Exercise aim →
Every record must appear in your reply exactly as written.

━━━ Data for processing ━━━

# Neural-network predictions for materials that may not exist (not simulated directly)

ML-r²SCAN+rVV10 run on Ru (0001)/Y-ended YB₂ (0001) stack (remark: this method failed a lab check) finished: work of separation = 3.97 J/m²
ML-r²SCAN+rVV10 run on Mo(110) on ReO3(110) (rhenium trioxide structure) (remark: this method failed a lab check) finished: work of separation = 2.85 J/m²
ML-r²SCAN+rVV10 run on Al₃Sc (111)/TaN-ended ε-TaN-type TaN (0001) stack (remark: this method failed a lab check) finished: work of separation = 2.71 J/m²
ML-r²SCAN+rVV10 run on AgMg(110) on SrO(110) (rock salt structure) (remark: this method failed a lab check) finished: work of separation = 1.36 J/m²
ML-r²SCAN+rVV10 run on Cr(110) on OsO2(101) (rutile structure) (remark: this method failed a lab check) finished: work of separation = 4.10 J/m²
ML-r²SCAN+rVV10 run on Ce (001)/La₂SiO₅ (1̄01) stack (remark: this method failed a lab check) finished: work of separation = 1.31 J/m²
ML-r²SCAN+rVV10 run on Ta (110)/SnO2-ended BaSnO₃ (001) stack (remark: this method failed a lab check) finished: work of separation = 3.38 J/m²
ML-r²SCAN+rVV10 run on Rh (111)/4H-type SiC (112̄0) stack (remark: this method failed a lab check) finished: work of separation = 3.68 J/m²
ML-r²SCAN+rVV10 run on Ag (001)/CeO₂ (111) stack (remark: this method failed a lab check) finished: work of separation = 0.93 J/m²
ML-r²SCAN+rVV10 run on Pb (111)/Ta-ended tungsten carbide-type TaN (101̄1) stack (remark: this method failed a lab check) finished: work of separation = 2.32 J/m²
ML-r²SCAN+rVV10 run on Os (0001)/TeO₂ (100) stack (remark: this method failed a lab check) finished: work of separation = 1.31 J/m²
ML-r²SCAN+rVV10 run on AgMg (110)/α-silicon nitride-type Si₃N₄ (101̄0) stack (remark: this method failed a lab check) finished: work of separation = 2.07 J/m²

━━━

Answer space →
# Neural-network predictions for materials that may not exist (not simulated directly)

ML-r²SCAN+rVV10 run on Ru (0001)/Y-ended YB₂ (0001) stack (remark: this method failed a lab check) finished: work of separation = 3.97 J/m²
ML-r²SCAN+rVV10 run on Mo(110) on ReO3(110) (rhenium trioxide structure) (remark: this method failed a lab check) finished: work of separation = 2.85 J/m²
ML-r²SCAN+rVV10 run on Al₃Sc (111)/TaN-ended ε-TaN-type TaN (0001) stack (remark: this method failed a lab check) finished: work of separation = 2.71 J/m²
ML-r²SCAN+rVV10 run on AgMg(110) on SrO(110) (rock salt structure) (remark: this method failed a lab check) finished: work of separation = 1.36 J/m²
ML-r²SCAN+rVV10 run on Cr(110) on OsO2(101) (rutile structure) (remark: this method failed a lab check) finished: work of separation = 4.10 J/m²
ML-r²SCAN+rVV10 run on Ce (001)/La₂SiO₅ (1̄01) stack (remark: this method failed a lab check) finished: work of separation = 1.31 J/m²
ML-r²SCAN+rVV10 run on Ta (110)/SnO2-ended BaSnO₃ (001) stack (remark: this method failed a lab check) finished: work of separation = 3.38 J/m²
ML-r²SCAN+rVV10 run on Rh (111)/4H-type SiC (112̄0) stack (remark: this method failed a lab check) finished: work of separation = 3.68 J/m²
ML-r²SCAN+rVV10 run on Ag (001)/CeO₂ (111) stack (remark: this method failed a lab check) finished: work of separation = 0.93 J/m²
ML-r²SCAN+rVV10 run on Pb (111)/Ta-ended tungsten carbide-type TaN (101̄1) stack (remark: this method failed a lab check) finished: work of separation = 2.32 J/m²
ML-r²SCAN+rVV10 run on Os (0001)/TeO₂ (100) stack (remark: this method failed a lab check) finished: work of separation = 1.31 J/m²
ML-r²SCAN+rVV10 run on AgMg (110)/α-silicon nitride-type Si₃N₄ (101̄0) stack (remark: this method failed a lab check) finished: work of separation = 2.07 J/m²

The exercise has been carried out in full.